» What to do
In the listing below, report how many lines include the string "next", giving only that number.
**** Provided information
Calculated properties

When AlS4Se4Ti4 [F-43m, no. 216] is calculated with r2SCAN, the energy offset ΔE to the next same-spin valence band is 0.03 eV.
We ran r²SCAN+U on Cl7K3Ni2 [I4/mmm, no. 139] and found that its energy offset ΔE to the next same-spin valence band is 0.00 eV.
When AmCl6Rb [C2/m, no. 12] is calculated with r²SCAN+rVV10, the energy offset ΔE to the next same-spin valence band is 0.05 eV.
We ran r2SCAN on CuLa2O6Ti [P21/c, no. 14] and found that its energy offset ΔE to the next same-spin valence band is 0.00 eV.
********
» Answer space
4